Please list all lines of the material below in which the string "potential" occurs.

* _Data provided_:
--------------------------------------------------

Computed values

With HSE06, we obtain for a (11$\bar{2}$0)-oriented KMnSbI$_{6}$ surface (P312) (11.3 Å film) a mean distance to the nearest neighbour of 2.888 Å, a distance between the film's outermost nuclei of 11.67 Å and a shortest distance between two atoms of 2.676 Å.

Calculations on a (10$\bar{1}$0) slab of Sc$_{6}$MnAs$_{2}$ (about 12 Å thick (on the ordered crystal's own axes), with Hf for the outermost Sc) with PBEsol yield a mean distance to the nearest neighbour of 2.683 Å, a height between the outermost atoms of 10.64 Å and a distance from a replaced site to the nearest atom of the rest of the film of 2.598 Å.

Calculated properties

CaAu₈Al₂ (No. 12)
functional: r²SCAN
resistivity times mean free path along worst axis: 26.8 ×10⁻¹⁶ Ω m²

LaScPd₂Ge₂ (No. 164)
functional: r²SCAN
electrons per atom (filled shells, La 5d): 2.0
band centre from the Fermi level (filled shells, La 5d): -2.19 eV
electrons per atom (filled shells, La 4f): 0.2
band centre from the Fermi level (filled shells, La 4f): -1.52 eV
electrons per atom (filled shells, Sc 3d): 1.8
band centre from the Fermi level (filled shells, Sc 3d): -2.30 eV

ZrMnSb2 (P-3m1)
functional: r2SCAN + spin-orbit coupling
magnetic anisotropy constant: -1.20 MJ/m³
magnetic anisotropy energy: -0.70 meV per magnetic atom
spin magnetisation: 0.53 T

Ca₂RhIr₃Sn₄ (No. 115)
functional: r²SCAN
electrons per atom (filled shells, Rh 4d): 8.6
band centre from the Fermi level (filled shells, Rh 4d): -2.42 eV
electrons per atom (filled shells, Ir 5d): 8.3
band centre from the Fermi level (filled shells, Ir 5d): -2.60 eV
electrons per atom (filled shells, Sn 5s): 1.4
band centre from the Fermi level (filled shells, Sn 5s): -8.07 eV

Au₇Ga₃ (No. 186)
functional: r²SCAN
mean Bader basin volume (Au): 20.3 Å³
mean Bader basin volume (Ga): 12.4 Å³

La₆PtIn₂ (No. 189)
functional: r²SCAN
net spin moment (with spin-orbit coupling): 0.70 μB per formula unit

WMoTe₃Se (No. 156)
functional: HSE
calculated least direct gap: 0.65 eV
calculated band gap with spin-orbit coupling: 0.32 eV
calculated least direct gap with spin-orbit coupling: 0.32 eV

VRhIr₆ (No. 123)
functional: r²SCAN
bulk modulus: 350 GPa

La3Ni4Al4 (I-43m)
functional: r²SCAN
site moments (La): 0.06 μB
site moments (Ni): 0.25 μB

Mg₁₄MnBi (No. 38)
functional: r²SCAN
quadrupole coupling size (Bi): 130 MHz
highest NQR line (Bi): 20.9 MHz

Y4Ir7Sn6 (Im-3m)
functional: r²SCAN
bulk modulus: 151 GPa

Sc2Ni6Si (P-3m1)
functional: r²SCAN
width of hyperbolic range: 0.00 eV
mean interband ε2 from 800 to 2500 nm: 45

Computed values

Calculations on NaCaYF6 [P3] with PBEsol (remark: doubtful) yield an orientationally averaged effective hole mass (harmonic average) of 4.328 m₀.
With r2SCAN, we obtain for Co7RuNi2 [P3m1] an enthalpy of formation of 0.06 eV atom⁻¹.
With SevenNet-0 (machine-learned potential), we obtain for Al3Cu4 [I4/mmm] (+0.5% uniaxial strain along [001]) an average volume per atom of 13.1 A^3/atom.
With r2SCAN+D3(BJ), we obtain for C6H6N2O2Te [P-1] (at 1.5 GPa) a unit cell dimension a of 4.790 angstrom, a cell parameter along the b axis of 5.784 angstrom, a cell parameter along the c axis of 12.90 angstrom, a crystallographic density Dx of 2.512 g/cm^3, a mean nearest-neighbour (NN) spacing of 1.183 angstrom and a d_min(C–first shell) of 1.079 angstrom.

--------------------------------------------------

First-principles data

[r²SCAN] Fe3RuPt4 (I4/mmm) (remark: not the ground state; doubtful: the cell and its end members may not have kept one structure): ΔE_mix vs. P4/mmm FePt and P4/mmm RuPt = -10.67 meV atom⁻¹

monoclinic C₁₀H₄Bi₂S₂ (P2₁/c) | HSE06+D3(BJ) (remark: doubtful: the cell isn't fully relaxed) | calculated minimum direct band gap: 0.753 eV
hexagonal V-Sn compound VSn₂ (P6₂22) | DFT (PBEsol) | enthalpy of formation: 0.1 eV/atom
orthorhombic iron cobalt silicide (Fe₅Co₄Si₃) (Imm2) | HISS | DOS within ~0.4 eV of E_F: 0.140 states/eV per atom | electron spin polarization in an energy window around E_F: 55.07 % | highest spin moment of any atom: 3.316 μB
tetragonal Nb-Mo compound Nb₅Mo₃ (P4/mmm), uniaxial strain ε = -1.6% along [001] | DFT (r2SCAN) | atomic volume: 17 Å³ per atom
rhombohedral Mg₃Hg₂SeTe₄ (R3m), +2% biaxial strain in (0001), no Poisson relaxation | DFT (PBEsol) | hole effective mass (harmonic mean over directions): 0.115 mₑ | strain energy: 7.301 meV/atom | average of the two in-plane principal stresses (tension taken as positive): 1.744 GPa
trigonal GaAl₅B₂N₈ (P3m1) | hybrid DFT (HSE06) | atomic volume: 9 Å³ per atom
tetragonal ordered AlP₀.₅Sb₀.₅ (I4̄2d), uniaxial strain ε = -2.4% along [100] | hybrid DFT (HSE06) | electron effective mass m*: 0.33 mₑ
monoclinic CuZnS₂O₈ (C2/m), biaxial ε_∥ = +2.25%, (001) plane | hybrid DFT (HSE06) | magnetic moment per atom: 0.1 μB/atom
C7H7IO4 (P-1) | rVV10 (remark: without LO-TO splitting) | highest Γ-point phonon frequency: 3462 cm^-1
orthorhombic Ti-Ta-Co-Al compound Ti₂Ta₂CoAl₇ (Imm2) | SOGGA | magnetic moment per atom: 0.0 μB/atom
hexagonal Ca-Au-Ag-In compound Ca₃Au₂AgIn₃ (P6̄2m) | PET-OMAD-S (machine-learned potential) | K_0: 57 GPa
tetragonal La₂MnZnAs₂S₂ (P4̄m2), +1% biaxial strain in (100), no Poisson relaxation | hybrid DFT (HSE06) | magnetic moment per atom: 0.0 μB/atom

--------------------------------------------------

* _Answer below_:
With SevenNet-0 (machine-learned potential), we obtain for Al3Cu4 [I4/mmm] (+0.5% uniaxial strain along [001]) an average volume per atom of 13.1 A^3/atom.
hexagonal Ca-Au-Ag-In compound Ca₃Au₂AgIn₃ (P6̄2m) | PET-OMAD-S (machine-learned potential) | K_0: 57 GPa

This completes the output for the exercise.